TASK DETAILS> Nothing outside the range is wanted. Repeat exactly the lines below from the one with "According to r²SCAN+U shifted to the HSE06 gap, FeTi2O5" through the one with "At the r²SCAN+rVV10 shifted to the HSE06 gap level, trigonal".

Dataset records
####

Calculated properties

At the r²SCAN shifted to the HSE06 gap level, Na3In3SnO8 (space group R-3m) shows a RI at 589 nm (polarization ⊥ c) of 1.89 and an index of refraction along c at a wavelength of 589 nm of 1.79.

According to r²SCAN+rVV10 shifted to the HSE06 gap, monoclinic Rb₄AuI₂Br (space group P2/m) has an index of refraction at 4° to the a-axis for a wavelength of 589 nm of 1.84, a n (λ = 589 nm, E nearly ⊥ ab) of 1.85 and a refractive index along the b axis at 589 nm of 1.85.

According to r²SCAN+U shifted to the HSE06 gap, FeTi2O5 (space group C2/c) has an index of refraction at 41° to the a-axis for a wavelength of 589 nm of 2.64, a principal index of refraction at λ = 589 nm with vibration direction 20° from c of 2.77 and a refractive index along the b axis at 589 nm of 3.03.

At the r²SCAN+rVV10 shifted to the HSE06 gap level, trigonal TlSrPuBr₆ (space group P3̄1c) shows a RI at 589 nm (polarization ⊥ c) of 1.79 and an index of refraction along c at a wavelength of 589 nm of 1.77.

According to r²SCAN shifted to the HSE06 gap + SOC, rhombohedral RbBiBe₂Cl₈ (space group R3̄) has a RI at 589 nm (polarization ⊥ c) of 1.97 and an index of refraction along c at a wavelength of 589 nm of 2.00.

According to r²SCAN+U shifted to the HSE06 gap, monoclinic Co₃Mn(PO₄)₄ (space group Pm) has a refractive index along the b axis at 589 nm of 2.04, an index of refraction at 30° to the a-axis for a wavelength of 589 nm of 2.17 and a principal index of refraction at λ = 589 nm with vibration direction 30° from c of 2.27.

At the r²SCAN+rVV10 shifted to the HSE06 gap level, C24H42Br2N2S2Si2 (space group P-1) shows an index of refraction at 41° to the a-axis for a wavelength of 589 nm of 1.63, a n(589 nm) at 16° from the b axis of 1.84 and a principal index of refraction at λ = 589 nm with vibration direction 49° from c of 1.96.

According to r²SCAN shifted to the HSE06 gap + SOC, monoclinic BiInBr₆ (space group C2) has a n (λ = 589 nm, E nearly ⊥ ab) of 2.27, an index of refraction at 3° to the a-axis for a wavelength of 589 nm of 2.34 and a refractive index along the b axis at 589 nm of 2.35.

According to r²SCAN+rVV10 shifted to the HSE06 gap, rhombohedral Cs₃La₃US₈ (space group R3̄m) has a RI at 589 nm (polarization ⊥ c) of 2.14 and an index of refraction along c at a wavelength of 589 nm of 1.98.

At the r²SCAN+rVV10 shifted to the HSE06 gap level, monoclinic Mn₂SnS₆ (space group C2/m) shows a refractive index along the b axis at 589 nm of 4.12, a principal index of refraction at λ = 589 nm with vibration direction 37° from c of 3.74 and an index of refraction at 53° to the a-axis for a wavelength of 589 nm of 4.72.

At the r²SCAN+U shifted to the HSE06 gap level, Ni3PoO6 (space group R3) shows a RI at 589 nm (polarization ⊥ c) of 2.94 and an index of refraction along c at a wavelength of 589 nm of 2.88.

According to r²SCAN+U shifted to the HSE06 gap, hexagonal CoAuO₂ (space group P6₃/mmc) has a RI at 589 nm (polarization ⊥ c) of 4.58 and an index of refraction along c at a wavelength of 589 nm of 3.45.

At the r²SCAN+rVV10 shifted to the HSE06 gap level, monoclinic C₅H₉N₃O (space group P2₁/c) shows an index of refraction at 7° to the a-axis for a wavelength of 589 nm of 1.66, a refractive index along the b axis at 589 nm of 1.71 and a n (λ = 589 nm, E nearly ⊥ ab) of 1.80.

According to r²SCAN+U shifted to the HSE06 gap, monoclinic CoCr(PO₄)₂ (space group P2₁/m) has a refractive index along the b axis at 589 nm of 1.95, an index of refraction at 33° to the a-axis for a wavelength of 589 nm of 2.06 and a principal index of refraction at λ = 589 nm with vibration direction 35° from c of 2.41.

At the r²SCAN+U shifted to the HSE06 gap level, monoclinic SrCa₃V₄O₁₂ (space group Pm) shows a refractive index along the b axis at 589 nm of 2.48, a principal index of refraction at λ = 589 nm with vibration direction 16° from c of 2.98 and an index of refraction at 16° to the a-axis for a wavelength of 589 nm of 3.09.

At the r²SCAN+U+rVV10 shifted to the HSE06 gap level, monoclinic KLiFeCl₄ (space group P2₁) shows a refractive index along the b axis at 589 nm of 1.75, a principal index of refraction at λ = 589 nm with vibration direction 10° from c of 1.75 and an index of refraction at 589 nm approximately perpendicular to the bc-plane of 1.78.

At the r²SCAN shifted to the HSE06 gap + SOC level, orthorhombic RbBi₂Cl₇ (space group Cmmm) shows an index of refraction along a at a wavelength of 589 nm of 2.33, a refractive index along the b axis at 589 nm of 2.51 and an index of refraction along c at a wavelength of 589 nm of 2.91.

At the r²SCAN+U shifted to the HSE06 gap level, rhombohedral NaSr₃UO₆ (space group R3̄c) shows a RI at 589 nm (polarization ⊥ c) of 1.89 and an index of refraction along c at a wavelength of 589 nm of 1.88.

At the r²SCAN+rVV10 shifted to the HSE06 gap level, orthorhombic CsLiUSe₃ (space group Cmcm) shows an index of refraction along a at a wavelength of 589 nm of 2.40, a refractive index along the b axis at 589 nm of 2.15 and an index of refraction along c at a wavelength of 589 nm of 2.44.

At the r²SCAN shifted to the HSE06 gap + SOC level, LiLaBiH (space group P4/nmm) shows a RI at 589 nm (polarization ⊥ c) of 3.99 and an index of refraction along c at a wavelength of 589 nm of 3.48.

At the r²SCAN shifted to the HSE06 gap level, monoclinic PuTaO₄ (space group P2/c) shows a principal index of refraction at λ = 589 nm with vibration direction 14° from c of 2.09, a refractive index along the b axis at 589 nm of 2.16 and an index of refraction at 21° to the a-axis for a wavelength of 589 nm of 2.27.

At the r²SCAN shifted to the HSE06 gap level, LiGaSeS (space group Cc) shows a principal index of refraction at λ = 589 nm with vibration direction 23° from c of 2.32, a refractive index along the b axis at 589 nm of 2.34 and an index of refraction at 60° to the a-axis for a wavelength of 589 nm of 2.37.

At the r²SCAN shifted to the HSE06 gap level, GaAlP2 (space group P-4m2) shows a RI at 589 nm (polarization ⊥ c) of 3.07 and an index of refraction along c at a wavelength of 589 nm of 3.08.

At the r²SCAN shifted to the HSE06 gap level, Ba2NF (space group I41/amd) shows a RI at 589 nm (polarization ⊥ c) of 2.31 and an index of refraction along c at a wavelength of 589 nm of 2.63.

At the r²SCAN+rVV10 shifted to the HSE06 gap level, triclinic C₁₄H₆N₂O₄ (space group P1̄) shows a principal index of refraction at λ = 589 nm with vibration direction 44° from c of 1.56, a n(589 nm) at 43° from the b axis of 2.47 and an index of refraction at 45° to the a-axis for a wavelength of 589 nm of 2.67.

According to r²SCAN+rVV10 shifted to the HSE06 gap, Rb3Pb2NpS6 (space group C2/m) has a n (λ = 589 nm, E nearly ⊥ ab) of 2.49, an index of refraction at 25° to the a-axis for a wavelength of 589 nm of 2.82 and a n(589 nm) at 23° from the b axis of 2.91.

According to r²SCAN+rVV10 shifted to the HSE06 gap, monoclinic PbThF₆ (space group P2/c) has a refractive index along the b axis at 589 nm of 1.68, a principal index of refraction at λ = 589 nm with vibration direction 41° from c of 1.68 and an index of refraction at 10° to the a-axis for a wavelength of 589 nm of 1.70.

According to r²SCAN+rVV10 shifted to the HSE06 gap, triclinic C₁₄H₆BiClN₂O₄ (space group P1̄) has a principal index of refraction at λ = 589 nm with vibration direction 17° from c of 1.72, an index of refraction at 43° to the a-axis for a wavelength of 589 nm of 2.16 and a refractive index at 589 nm nearly normal to the ac plane of 2.39.

At the r²SCAN shifted to the HSE06 gap level, rhombohedral Tl₃F₄ (space group R3̄m) shows a RI at 589 nm (polarization ⊥ c) of 1.85 and an index of refraction along c at a wavelength of 589 nm of 1.86.

At the r²SCAN shifted to the HSE06 gap level, K4Au3I (space group R-3m) shows a RI at 589 nm (polarization ⊥ c) of 2.73 and an index of refraction along c at a wavelength of 589 nm of 2.69.

At the r²SCAN+rVV10 shifted to the HSE06 gap level, GaSeBr (space group Pmn21) shows an index of refraction along a at a wavelength of 589 nm of 2.39, a refractive index along the b axis at 589 nm of 2.32 and an index of refraction along c at a wavelength of 589 nm of 2.38.

According to r²SCAN shifted to the HSE06 gap, Bi2Cu5B4O14 (space group P-1) has an index of refraction at 37° to the a-axis for a wavelength of 589 nm of 1.89, a n(589 nm) at 48° from the b axis of 2.01 and a principal index of refraction at λ = 589 nm with vibration direction 45° from c of 2.08.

####

RESPONSE AREA>
According to r²SCAN+U shifted to the HSE06 gap, FeTi2O5 (space group C2/c) has an index of refraction at 41° to the a-axis for a wavelength of 589 nm of 2.64, a principal index of refraction at λ = 589 nm with vibration direction 20° from c of 2.77 and a refractive index along the b axis at 589 nm of 3.03.

At the r²SCAN+rVV10 shifted to the HSE06 gap level, trigonal TlSrPuBr₆ (space group P3̄1c) shows a RI at 589 nm (polarization ⊥ c) of 1.79 and an index of refraction along c at a wavelength of 589 nm of 1.77.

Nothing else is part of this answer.